**Exercise objective**. Each line of the data below holding the word "etchant" must be copied.

[Collected data entries]
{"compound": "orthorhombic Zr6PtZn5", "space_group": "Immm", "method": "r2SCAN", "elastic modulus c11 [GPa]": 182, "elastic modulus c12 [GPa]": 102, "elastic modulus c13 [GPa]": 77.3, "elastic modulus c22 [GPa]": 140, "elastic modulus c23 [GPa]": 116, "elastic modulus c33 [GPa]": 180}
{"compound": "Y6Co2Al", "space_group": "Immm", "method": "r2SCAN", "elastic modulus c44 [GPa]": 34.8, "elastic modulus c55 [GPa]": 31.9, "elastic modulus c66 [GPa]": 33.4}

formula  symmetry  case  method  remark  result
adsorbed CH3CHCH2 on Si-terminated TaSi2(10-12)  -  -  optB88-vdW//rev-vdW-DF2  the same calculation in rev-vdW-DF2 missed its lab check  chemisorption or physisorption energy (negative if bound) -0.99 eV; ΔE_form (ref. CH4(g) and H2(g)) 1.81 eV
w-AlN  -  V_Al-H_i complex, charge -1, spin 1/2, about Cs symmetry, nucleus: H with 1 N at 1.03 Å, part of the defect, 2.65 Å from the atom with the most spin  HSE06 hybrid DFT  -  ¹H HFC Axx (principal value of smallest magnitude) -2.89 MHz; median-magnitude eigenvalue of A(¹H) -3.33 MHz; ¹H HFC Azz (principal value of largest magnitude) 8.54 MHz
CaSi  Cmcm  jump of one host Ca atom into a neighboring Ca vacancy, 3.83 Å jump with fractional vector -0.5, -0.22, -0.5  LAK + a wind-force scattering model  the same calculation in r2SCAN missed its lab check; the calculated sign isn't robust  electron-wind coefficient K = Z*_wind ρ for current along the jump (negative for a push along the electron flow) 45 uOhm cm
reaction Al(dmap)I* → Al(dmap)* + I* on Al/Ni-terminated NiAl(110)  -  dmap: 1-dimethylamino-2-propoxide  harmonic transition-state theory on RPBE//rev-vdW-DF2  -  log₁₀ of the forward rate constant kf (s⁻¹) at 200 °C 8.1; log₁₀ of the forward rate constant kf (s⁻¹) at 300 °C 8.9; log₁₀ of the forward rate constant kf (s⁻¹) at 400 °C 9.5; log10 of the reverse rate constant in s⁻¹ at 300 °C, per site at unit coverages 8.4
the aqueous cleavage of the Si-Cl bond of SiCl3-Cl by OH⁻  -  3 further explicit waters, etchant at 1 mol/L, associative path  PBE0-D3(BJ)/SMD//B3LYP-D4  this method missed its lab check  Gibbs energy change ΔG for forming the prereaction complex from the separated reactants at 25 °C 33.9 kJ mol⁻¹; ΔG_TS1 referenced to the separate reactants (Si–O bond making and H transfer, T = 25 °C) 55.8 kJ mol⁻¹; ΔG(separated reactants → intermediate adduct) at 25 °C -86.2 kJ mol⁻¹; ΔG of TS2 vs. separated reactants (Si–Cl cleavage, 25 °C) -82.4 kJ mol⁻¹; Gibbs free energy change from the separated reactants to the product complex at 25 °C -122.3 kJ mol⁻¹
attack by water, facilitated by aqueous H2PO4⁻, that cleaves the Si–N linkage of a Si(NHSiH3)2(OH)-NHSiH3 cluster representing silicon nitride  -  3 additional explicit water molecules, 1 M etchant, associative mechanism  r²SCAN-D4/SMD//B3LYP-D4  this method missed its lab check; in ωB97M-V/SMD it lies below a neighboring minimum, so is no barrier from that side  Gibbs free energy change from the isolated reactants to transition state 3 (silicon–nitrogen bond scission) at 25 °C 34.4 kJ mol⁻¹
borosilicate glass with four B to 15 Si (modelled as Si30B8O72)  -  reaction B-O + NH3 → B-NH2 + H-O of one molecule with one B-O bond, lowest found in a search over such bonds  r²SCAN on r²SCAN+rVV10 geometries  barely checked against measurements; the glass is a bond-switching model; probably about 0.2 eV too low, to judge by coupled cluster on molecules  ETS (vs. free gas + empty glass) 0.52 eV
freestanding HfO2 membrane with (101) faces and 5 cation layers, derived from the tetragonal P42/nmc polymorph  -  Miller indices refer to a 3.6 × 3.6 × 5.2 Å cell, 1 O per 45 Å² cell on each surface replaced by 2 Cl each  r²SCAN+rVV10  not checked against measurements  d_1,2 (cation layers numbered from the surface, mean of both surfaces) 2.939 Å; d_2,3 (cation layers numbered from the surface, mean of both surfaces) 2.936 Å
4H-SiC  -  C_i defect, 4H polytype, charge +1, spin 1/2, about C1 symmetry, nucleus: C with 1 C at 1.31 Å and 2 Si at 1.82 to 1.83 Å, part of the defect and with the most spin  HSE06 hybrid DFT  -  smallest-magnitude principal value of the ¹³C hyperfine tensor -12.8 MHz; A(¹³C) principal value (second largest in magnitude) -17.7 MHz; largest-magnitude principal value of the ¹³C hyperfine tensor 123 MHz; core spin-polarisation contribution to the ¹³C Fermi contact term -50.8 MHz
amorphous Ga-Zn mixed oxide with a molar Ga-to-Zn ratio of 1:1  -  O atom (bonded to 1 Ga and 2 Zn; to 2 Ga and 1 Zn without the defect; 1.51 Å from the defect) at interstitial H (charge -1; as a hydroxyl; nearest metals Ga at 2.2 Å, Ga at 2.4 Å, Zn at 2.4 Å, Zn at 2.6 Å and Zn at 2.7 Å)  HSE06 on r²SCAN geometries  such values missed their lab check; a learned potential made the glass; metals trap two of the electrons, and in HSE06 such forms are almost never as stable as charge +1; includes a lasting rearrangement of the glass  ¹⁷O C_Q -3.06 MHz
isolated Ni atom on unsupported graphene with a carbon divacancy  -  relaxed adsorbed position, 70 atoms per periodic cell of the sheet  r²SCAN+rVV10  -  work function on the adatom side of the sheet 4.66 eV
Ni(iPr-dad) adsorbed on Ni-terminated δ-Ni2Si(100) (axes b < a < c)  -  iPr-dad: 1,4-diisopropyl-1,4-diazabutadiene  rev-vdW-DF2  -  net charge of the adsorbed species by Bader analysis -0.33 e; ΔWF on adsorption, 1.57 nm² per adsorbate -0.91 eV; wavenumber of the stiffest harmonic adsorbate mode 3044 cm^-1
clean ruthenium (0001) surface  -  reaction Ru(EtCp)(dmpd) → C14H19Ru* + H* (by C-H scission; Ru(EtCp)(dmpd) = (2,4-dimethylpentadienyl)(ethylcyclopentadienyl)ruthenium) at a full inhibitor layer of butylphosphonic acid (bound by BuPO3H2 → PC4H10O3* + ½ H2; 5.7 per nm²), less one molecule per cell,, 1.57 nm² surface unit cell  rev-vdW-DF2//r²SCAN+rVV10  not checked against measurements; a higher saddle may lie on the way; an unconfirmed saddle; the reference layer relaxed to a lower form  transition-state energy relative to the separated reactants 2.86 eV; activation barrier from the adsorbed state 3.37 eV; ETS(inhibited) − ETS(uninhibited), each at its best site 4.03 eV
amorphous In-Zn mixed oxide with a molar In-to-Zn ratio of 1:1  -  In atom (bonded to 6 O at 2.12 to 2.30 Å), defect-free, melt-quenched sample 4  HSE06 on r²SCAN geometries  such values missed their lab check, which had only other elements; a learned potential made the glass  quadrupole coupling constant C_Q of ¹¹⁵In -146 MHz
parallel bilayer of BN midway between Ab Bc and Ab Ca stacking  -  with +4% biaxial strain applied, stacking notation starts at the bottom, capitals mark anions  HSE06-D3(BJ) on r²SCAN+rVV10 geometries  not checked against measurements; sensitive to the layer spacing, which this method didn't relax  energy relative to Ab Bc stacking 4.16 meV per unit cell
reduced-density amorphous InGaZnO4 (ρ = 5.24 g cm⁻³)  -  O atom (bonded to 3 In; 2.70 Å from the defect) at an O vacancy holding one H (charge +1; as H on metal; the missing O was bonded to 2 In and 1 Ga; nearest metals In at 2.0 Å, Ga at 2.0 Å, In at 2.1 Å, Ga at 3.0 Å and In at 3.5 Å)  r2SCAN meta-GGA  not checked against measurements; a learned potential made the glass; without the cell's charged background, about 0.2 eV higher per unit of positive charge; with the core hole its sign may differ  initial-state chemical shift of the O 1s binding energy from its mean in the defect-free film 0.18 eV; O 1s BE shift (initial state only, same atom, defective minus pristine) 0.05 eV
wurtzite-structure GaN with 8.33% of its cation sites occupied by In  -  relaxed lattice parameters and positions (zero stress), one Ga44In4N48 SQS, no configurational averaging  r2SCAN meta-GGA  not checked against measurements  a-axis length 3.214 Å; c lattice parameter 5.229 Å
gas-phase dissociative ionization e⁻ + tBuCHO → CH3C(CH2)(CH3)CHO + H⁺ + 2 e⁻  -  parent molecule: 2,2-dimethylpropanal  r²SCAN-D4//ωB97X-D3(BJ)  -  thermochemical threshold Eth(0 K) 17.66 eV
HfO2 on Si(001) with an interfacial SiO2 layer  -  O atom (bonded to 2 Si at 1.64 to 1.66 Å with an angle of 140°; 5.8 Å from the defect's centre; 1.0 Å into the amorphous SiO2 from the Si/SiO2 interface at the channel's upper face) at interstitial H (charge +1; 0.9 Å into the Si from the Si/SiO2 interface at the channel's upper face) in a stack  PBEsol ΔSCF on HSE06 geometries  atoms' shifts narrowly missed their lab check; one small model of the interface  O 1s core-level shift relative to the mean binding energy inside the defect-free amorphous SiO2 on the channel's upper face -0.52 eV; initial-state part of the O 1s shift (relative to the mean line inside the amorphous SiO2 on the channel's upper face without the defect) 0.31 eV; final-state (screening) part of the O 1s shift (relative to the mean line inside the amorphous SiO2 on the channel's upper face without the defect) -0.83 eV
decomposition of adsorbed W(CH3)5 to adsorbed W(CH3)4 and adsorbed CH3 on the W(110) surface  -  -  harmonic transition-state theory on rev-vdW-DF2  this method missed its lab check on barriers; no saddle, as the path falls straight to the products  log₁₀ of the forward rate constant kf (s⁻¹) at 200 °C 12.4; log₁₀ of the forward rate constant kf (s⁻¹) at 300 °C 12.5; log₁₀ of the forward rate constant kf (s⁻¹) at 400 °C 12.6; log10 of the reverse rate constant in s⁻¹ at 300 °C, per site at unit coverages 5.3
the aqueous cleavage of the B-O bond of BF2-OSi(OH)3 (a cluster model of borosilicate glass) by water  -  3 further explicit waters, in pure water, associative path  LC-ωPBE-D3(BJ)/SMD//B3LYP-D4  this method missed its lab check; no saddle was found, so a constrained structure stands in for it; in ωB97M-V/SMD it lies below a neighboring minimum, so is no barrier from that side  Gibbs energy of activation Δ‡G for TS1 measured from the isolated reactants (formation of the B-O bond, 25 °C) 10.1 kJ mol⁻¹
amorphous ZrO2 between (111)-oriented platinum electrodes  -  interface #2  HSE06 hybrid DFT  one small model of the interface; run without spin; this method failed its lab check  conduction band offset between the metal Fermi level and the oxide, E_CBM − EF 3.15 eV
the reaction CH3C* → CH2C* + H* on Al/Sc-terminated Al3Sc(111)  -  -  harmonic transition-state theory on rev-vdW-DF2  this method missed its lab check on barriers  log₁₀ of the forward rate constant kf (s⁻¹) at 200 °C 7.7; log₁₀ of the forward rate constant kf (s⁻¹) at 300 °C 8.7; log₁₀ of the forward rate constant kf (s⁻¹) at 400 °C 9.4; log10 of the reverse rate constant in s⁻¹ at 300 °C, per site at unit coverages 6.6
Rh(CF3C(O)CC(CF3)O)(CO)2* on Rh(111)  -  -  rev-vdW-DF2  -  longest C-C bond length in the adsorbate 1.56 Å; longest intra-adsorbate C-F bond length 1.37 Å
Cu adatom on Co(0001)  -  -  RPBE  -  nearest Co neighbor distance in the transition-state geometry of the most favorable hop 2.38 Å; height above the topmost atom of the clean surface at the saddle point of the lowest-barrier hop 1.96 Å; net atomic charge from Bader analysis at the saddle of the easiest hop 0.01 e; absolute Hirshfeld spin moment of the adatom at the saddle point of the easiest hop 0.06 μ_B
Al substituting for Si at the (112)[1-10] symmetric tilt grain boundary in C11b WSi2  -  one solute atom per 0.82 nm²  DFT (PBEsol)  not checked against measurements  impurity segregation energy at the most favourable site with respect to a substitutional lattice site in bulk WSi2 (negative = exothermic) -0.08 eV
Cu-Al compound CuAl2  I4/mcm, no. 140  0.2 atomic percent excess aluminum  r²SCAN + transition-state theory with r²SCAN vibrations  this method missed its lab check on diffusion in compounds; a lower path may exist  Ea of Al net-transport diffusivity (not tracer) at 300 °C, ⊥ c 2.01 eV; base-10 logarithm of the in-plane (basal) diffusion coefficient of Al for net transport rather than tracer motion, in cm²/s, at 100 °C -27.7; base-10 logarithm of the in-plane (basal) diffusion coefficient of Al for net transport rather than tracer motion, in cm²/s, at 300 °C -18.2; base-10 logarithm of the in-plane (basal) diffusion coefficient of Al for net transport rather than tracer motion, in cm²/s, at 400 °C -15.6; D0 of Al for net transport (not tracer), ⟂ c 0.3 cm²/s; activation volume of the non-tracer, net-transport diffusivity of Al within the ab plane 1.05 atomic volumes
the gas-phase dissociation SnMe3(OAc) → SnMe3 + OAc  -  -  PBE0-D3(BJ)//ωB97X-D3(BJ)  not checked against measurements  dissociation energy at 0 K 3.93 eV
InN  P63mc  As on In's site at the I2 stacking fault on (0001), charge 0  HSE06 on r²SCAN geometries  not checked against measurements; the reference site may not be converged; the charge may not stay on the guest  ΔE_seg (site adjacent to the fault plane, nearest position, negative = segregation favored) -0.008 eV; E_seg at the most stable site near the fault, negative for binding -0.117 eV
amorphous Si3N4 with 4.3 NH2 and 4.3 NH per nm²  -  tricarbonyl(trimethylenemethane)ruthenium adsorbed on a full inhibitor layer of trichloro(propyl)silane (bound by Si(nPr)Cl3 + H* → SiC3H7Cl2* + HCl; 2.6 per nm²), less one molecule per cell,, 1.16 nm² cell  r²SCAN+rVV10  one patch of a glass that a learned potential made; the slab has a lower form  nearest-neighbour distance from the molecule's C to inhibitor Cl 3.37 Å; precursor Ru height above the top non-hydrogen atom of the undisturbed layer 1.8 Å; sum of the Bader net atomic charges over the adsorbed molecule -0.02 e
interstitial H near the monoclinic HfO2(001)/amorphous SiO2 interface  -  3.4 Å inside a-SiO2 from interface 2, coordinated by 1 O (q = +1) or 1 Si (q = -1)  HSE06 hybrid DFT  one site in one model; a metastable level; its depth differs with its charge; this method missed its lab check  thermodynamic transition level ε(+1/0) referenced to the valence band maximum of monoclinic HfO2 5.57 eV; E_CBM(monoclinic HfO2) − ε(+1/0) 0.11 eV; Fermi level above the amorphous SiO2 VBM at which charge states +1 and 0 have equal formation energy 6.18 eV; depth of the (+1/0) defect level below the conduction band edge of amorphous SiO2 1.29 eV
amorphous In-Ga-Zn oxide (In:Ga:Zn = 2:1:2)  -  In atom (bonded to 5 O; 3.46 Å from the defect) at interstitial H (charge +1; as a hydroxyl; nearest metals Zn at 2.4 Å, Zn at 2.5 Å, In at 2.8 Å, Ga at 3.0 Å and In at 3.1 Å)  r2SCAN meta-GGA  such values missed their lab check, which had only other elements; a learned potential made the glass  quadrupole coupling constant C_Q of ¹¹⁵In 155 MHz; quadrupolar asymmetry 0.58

**Response area**.
the aqueous cleavage of the Si-Cl bond of SiCl3-Cl by OH⁻  -  3 further explicit waters, etchant at 1 mol/L, associative path  PBE0-D3(BJ)/SMD//B3LYP-D4  this method missed its lab check  Gibbs energy change ΔG for forming the prereaction complex from the separated reactants at 25 °C 33.9 kJ mol⁻¹; ΔG_TS1 referenced to the separate reactants (Si–O bond making and H transfer, T = 25 °C) 55.8 kJ mol⁻¹; ΔG(separated reactants → intermediate adduct) at 25 °C -86.2 kJ mol⁻¹; ΔG of TS2 vs. separated reactants (Si–Cl cleavage, 25 °C) -82.4 kJ mol⁻¹; Gibbs free energy change from the separated reactants to the product complex at 25 °C -122.3 kJ mol⁻¹
attack by water, facilitated by aqueous H2PO4⁻, that cleaves the Si–N linkage of a Si(NHSiH3)2(OH)-NHSiH3 cluster representing silicon nitride  -  3 additional explicit water molecules, 1 M etchant, associative mechanism  r²SCAN-D4/SMD//B3LYP-D4  this method missed its lab check; in ωB97M-V/SMD it lies below a neighboring minimum, so is no barrier from that side  Gibbs free energy change from the isolated reactants to transition state 3 (silicon–nitrogen bond scission) at 25 °C 34.4 kJ mol⁻¹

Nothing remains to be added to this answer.